__Your instructions__
For the data below, restate word for word only the lines from the line containing "BAs6Zn5 (Cmmm) was" through the line containing "Within ML-r2SCAN, from", both ends included.

(Saved entries)
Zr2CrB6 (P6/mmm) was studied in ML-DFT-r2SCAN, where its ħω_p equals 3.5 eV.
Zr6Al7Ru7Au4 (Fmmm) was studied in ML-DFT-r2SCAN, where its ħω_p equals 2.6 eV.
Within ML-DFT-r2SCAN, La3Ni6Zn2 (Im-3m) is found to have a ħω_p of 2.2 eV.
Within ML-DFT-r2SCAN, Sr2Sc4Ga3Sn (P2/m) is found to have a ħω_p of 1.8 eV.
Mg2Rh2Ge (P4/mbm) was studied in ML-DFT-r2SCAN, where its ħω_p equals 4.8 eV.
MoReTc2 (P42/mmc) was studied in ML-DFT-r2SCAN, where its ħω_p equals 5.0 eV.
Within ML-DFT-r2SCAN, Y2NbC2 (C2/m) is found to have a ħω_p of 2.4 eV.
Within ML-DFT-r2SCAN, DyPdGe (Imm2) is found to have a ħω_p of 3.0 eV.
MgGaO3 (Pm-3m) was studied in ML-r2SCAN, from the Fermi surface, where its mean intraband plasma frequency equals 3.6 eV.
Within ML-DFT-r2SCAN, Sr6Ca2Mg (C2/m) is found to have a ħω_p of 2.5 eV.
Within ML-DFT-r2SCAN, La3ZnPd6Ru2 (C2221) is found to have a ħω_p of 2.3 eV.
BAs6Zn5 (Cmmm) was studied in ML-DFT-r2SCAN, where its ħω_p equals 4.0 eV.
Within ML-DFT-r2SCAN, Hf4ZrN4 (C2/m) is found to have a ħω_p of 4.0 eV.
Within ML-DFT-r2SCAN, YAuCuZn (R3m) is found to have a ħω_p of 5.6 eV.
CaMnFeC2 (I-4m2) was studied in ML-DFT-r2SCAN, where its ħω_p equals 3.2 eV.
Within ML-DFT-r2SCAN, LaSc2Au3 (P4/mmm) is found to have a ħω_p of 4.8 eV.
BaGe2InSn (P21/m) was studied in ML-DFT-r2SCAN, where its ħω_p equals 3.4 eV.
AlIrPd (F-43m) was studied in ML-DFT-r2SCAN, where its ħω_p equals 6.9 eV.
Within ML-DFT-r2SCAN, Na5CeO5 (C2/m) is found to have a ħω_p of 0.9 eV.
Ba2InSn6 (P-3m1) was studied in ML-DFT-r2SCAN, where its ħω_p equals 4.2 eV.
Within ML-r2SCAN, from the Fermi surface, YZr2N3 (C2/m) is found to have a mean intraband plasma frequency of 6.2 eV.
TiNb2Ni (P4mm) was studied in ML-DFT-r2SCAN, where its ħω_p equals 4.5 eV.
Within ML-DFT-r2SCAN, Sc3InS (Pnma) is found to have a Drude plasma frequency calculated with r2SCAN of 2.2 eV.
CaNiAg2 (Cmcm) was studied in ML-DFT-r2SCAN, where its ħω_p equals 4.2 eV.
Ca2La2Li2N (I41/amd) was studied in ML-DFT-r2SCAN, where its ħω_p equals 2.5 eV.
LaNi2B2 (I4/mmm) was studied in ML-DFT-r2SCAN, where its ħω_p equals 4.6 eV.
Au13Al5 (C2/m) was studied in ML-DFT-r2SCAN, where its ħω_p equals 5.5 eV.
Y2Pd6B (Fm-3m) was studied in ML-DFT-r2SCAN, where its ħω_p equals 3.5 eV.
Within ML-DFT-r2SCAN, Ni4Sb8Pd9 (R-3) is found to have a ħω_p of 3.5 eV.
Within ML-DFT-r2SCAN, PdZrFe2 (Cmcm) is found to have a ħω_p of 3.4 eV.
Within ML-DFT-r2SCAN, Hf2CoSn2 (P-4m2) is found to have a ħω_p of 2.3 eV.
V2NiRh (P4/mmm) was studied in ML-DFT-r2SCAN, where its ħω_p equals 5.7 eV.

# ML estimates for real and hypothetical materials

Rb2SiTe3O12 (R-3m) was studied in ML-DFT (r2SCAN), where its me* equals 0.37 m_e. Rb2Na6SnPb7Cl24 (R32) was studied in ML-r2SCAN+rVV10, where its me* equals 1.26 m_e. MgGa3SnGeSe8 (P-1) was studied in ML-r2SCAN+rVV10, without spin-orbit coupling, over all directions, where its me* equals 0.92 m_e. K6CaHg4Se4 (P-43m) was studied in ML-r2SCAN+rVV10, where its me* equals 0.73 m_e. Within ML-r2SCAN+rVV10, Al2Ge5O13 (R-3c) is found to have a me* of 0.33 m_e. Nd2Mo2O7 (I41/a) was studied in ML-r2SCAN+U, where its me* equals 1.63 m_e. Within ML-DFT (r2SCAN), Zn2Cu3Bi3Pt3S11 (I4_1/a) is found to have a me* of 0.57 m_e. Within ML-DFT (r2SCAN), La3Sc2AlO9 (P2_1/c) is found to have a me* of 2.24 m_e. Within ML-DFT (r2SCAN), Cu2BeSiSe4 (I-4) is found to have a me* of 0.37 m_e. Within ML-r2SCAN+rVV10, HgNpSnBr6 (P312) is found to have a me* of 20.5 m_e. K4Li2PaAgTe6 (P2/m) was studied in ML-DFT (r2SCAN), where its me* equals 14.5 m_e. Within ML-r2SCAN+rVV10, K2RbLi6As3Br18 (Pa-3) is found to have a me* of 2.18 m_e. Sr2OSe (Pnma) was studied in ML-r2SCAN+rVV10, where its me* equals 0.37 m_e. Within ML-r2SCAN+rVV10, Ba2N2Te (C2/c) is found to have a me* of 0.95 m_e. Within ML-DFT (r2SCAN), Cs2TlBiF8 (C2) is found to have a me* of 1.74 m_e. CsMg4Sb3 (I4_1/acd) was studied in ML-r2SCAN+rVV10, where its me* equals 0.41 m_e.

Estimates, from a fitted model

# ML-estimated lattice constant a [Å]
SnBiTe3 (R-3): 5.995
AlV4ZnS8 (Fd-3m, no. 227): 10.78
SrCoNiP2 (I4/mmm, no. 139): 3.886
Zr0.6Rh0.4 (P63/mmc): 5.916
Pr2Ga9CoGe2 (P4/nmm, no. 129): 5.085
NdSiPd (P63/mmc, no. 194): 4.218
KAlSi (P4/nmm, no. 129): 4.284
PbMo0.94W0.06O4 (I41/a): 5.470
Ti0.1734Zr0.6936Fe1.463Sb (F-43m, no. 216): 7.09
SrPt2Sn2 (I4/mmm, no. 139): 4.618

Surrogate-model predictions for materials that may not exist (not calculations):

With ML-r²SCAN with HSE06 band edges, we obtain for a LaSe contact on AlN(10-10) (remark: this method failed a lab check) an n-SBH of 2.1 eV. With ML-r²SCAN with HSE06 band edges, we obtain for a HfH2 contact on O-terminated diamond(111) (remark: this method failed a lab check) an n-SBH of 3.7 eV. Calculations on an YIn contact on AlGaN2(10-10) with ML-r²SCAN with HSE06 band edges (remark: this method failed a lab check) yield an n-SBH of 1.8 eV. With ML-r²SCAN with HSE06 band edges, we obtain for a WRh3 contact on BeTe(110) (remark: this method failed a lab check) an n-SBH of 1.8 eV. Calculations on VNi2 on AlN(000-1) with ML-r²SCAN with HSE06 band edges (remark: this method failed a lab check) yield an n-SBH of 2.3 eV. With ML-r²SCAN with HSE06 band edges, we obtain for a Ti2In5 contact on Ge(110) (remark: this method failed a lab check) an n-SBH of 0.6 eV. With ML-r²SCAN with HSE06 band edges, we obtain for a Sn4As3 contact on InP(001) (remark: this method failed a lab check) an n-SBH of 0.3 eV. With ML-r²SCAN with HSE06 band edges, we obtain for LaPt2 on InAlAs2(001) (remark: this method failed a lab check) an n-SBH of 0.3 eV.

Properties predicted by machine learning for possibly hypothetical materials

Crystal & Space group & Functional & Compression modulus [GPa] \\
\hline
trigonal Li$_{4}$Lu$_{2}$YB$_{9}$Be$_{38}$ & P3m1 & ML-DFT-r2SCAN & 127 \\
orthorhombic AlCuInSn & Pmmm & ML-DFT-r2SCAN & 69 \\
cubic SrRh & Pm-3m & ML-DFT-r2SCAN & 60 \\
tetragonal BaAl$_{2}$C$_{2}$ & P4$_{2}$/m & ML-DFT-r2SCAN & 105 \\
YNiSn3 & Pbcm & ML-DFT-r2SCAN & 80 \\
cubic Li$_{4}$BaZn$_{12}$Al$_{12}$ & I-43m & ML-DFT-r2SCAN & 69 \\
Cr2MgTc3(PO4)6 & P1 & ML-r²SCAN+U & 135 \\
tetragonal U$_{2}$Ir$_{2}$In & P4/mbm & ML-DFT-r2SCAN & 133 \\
--
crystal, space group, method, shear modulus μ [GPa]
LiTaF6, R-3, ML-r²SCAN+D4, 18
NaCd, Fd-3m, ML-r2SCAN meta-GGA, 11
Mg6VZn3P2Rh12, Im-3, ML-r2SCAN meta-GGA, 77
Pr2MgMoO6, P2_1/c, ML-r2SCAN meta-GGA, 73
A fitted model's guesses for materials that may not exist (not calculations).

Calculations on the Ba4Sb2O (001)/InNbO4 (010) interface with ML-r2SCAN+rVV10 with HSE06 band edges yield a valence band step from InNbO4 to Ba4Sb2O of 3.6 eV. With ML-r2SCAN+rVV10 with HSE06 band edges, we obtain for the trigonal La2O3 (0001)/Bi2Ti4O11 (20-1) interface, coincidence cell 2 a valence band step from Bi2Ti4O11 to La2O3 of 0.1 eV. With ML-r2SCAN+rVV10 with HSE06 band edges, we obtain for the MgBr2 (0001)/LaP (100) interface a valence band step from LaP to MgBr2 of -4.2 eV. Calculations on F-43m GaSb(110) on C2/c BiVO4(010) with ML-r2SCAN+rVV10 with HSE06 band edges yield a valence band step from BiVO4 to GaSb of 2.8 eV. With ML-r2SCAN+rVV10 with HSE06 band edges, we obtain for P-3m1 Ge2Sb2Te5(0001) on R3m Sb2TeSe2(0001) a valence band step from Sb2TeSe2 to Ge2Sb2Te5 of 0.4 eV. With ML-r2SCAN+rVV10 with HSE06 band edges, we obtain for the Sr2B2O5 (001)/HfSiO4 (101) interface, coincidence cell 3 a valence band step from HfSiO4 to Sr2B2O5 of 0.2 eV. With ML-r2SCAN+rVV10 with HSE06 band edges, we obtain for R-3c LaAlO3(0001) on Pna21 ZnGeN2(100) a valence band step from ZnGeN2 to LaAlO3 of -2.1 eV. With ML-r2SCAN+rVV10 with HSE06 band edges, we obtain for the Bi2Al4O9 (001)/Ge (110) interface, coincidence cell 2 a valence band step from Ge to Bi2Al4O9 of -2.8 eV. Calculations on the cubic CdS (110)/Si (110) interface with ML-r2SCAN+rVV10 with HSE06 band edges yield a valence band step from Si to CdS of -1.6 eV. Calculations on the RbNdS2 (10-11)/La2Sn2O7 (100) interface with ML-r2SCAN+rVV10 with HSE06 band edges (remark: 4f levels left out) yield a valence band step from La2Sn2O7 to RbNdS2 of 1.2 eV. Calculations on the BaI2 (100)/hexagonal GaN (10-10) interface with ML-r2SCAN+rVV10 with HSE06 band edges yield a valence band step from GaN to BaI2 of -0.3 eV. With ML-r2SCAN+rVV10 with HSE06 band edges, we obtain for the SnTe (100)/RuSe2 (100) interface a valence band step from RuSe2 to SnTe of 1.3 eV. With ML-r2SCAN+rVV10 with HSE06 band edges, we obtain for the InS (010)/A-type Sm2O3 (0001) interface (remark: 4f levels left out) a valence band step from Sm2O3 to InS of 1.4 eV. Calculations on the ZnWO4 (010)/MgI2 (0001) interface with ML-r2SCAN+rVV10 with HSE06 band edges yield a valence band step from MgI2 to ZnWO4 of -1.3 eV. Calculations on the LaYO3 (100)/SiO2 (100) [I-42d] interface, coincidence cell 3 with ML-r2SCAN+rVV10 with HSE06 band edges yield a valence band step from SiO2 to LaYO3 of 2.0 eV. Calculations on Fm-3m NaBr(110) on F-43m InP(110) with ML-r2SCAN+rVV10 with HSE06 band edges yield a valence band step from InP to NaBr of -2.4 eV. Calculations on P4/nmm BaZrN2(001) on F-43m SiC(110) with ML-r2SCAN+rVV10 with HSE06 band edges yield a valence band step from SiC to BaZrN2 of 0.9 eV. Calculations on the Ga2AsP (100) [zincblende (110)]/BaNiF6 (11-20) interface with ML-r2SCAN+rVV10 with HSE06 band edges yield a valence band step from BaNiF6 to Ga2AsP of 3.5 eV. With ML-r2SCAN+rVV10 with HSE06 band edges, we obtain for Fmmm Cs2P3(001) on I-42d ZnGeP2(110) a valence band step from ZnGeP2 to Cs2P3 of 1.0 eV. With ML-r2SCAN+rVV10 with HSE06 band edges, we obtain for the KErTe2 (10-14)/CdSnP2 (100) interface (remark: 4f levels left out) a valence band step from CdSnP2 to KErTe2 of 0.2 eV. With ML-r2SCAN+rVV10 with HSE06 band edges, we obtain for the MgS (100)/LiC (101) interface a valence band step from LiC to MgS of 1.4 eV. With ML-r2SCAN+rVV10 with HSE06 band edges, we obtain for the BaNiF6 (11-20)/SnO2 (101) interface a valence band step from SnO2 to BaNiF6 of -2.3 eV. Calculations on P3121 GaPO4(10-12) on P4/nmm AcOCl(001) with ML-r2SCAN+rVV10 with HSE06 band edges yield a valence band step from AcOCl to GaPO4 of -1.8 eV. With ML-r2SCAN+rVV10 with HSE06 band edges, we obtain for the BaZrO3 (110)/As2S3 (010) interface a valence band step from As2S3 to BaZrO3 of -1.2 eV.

__Your solution__
BAs6Zn5 (Cmmm) was studied in ML-DFT-r2SCAN, where its ħω_p equals 4.0 eV.
Within ML-DFT-r2SCAN, Hf4ZrN4 (C2/m) is found to have a ħω_p of 4.0 eV.
Within ML-DFT-r2SCAN, YAuCuZn (R3m) is found to have a ħω_p of 5.6 eV.
CaMnFeC2 (I-4m2) was studied in ML-DFT-r2SCAN, where its ħω_p equals 3.2 eV.
Within ML-DFT-r2SCAN, LaSc2Au3 (P4/mmm) is found to have a ħω_p of 4.8 eV.
BaGe2InSn (P21/m) was studied in ML-DFT-r2SCAN, where its ħω_p equals 3.4 eV.
AlIrPd (F-43m) was studied in ML-DFT-r2SCAN, where its ħω_p equals 6.9 eV.
Within ML-DFT-r2SCAN, Na5CeO5 (C2/m) is found to have a ħω_p of 0.9 eV.
Ba2InSn6 (P-3m1) was studied in ML-DFT-r2SCAN, where its ħω_p equals 4.2 eV.
Within ML-r2SCAN, from the Fermi surface, YZr2N3 (C2/m) is found to have a mean intraband plasma frequency of 6.2 eV.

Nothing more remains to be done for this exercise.